• [PROBLEM REQUIREMENTS] Among the entries below, extract exactly the lines that run from the one with "tetragonal YCr2Si2 (I4/mmm, no." through the one with "monoclinic C14H12CoN4O5 (C2/m, no.", both ends included.

▶

First-principles data

monoclinic Cs6HBr5 (C2/m, no. 12) by r²SCAN+rVV10 → occupation n_5p per Cs atom 6.0, mean energy of the filled cesium 5p states measured from the valence band edge -7.99 eV, occupation n_1s per H atom 1.6, mean energy of the filled hydrogen 1s states measured from the valence band edge -0.03 eV, occupation n_4p per Br atom 5.8, mean energy of the filled bromine 4p states measured from the valence band edge -2.02 eV
triclinic C16H22N2O20P4Zn3 (P-1, no. 2) by r²SCAN+rVV10 → V_zz(N) 1.63 ×10²¹ V/m², nitrogen electric field gradient (EFG) asymmetry parameter 0.08, modulus of the nitrogen nuclear quadrupole coupling e²Qq/h 0.806 MHz, frequency of the uppermost N NQR line 0.622 MHz
C13H15NO5S (P-1) by r²SCAN+rVV10 → mean Bader basin volume V_Bader of C 9.3 Å^3, mean Bader basin volume V_Bader of H 6.4 Å^3, mean Bader basin volume V_Bader of O 16.4 Å^3, mean Bader basin volume V_Bader of N 10.6 Å^3, mean Bader basin volume V_Bader of S 5.6 Å^3
La2IrPtIn4 (Amm2) by r²SCAN → density of states at the Fermi energy 0.60 per eV per atom
monoclinic SrMnN2 (P2_1/c, no. 14) by r²SCAN → E_hull 31 meV/atom, cohesive energy per atom 4.46 eV/atom, density 4.91 g cm⁻³
triclinic ZrPd8Bi2 (P-1, no. 2) by r²SCAN → resistivity × MFP, worst axis 20.6 ×10⁻¹⁶ Ω m²
tetragonal YCr2Si2 (I4/mmm, no. 139) by r²SCAN → partial DOS of Y 4d states at E_F per eV and Y atom 0.44, partial DOS of Cr 3d states at E_F per eV and Cr atom 0.57, partial DOS of Si 3p states at E_F per eV and Si atom 0.20
Rh2AuIn4 (R-3m) by r²SCAN → real part of the dielectric function at 633 nm -7.1, imaginary part of the dielectric function at 633 nm 16
Y8PtCu2 (C2/m) by r²SCAN → resistivity × MFP, worst axis 37.6 ×10⁻¹⁶ Ω m², charge-current spin polarization P_j 23 %
orthorhombic Li3RhH6 (Pnma, no. 62) by r²SCAN → ΔH_f -0.47 eV/atom
tetragonal Fr5PdO2Se (P4/mmm, no. 123) by r²SCAN+rVV10 → plasma frequency 0.84 eV, rms band velocity at the Fermi level 1.66 ×10⁵ m/s, ρ_0λ product 118 ×10⁻¹⁶ Ω m², minimum plasma frequency 0.17 eV, max. plasma freq. 1.02 eV, resistivity–mean free path product along the best axis 79.7 ×10⁻¹⁶ Ω m²
monoclinic C14H12CoN4O5 (C2/m, no. 12) by r²SCAN+rVV10 → net magnetic moment μ 0.08 Bohr magnetons per atom
RaLaCo2O5 (C2/m) by r²SCAN+U → electron density-of-states effective mass 1.8 m_e, N_C (300 K) 6e+19 cm^-3, energy separation to the next conduction band of the same spin 0.05 eV, energy offset to the CBM of the other spin channel 1.17 eV, hole effective mass 6.0 m_e, hole density-of-states effective mass 5.4 m_e
monoclinic Fe2PdCl8 (C2/m, no. 12), 57Fe Mössbauer parameters by r²SCAN+rVV10 → Fe isomer shift δ (vs. α-Fe) 0.30 mm/s, nuclear quadrupole splitting of Fe 1.29 mm/s, V_zz(Fe) 7.12 ×10²¹ V/m², iron electric field gradient (EFG) asymmetry parameter 0.75, spin magnetization integrated over the Fe atomic sphere 3.73 μB
tetragonal LaIrGe3 (I4mm, no. 107) by r²SCAN → Ir–Ge nearest-neighbor distance 2.41 angstrom, La–Ge nearest-neighbor distance 3.24 angstrom
tetragonal hafnium diphosphide (I4/mcm, no. 140) by r²SCAN → V_zz(Hf) -6.05 ×10²¹ V/m², hafnium electric field gradient (EFG) asymmetry parameter 0.00, modulus of the hafnium nuclear quadrupole coupling e²Qq/h 493 MHz, frequency of the uppermost Hf NQR line 106 MHz, V_zz(P) 6.25 ×10²¹ V/m², phosphorus electric field gradient (EFG) asymmetry parameter 0.49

◀

• [ANSWER SPACE]
tetragonal YCr2Si2 (I4/mmm, no. 139) by r²SCAN → partial DOS of Y 4d states at E_F per eV and Y atom 0.44, partial DOS of Cr 3d states at E_F per eV and Cr atom 0.57, partial DOS of Si 3p states at E_F per eV and Si atom 0.20
Rh2AuIn4 (R-3m) by r²SCAN → real part of the dielectric function at 633 nm -7.1, imaginary part of the dielectric function at 633 nm 16
Y8PtCu2 (C2/m) by r²SCAN → resistivity × MFP, worst axis 37.6 ×10⁻¹⁶ Ω m², charge-current spin polarization P_j 23 %
orthorhombic Li3RhH6 (Pnma, no. 62) by r²SCAN → ΔH_f -0.47 eV/atom
tetragonal Fr5PdO2Se (P4/mmm, no. 123) by r²SCAN+rVV10 → plasma frequency 0.84 eV, rms band velocity at the Fermi level 1.66 ×10⁵ m/s, ρ_0λ product 118 ×10⁻¹⁶ Ω m², minimum plasma frequency 0.17 eV, max. plasma freq. 1.02 eV, resistivity–mean free path product along the best axis 79.7 ×10⁻¹⁶ Ω m²
monoclinic C14H12CoN4O5 (C2/m, no. 12) by r²SCAN+rVV10 → net magnetic moment μ 0.08 Bohr magnetons per atom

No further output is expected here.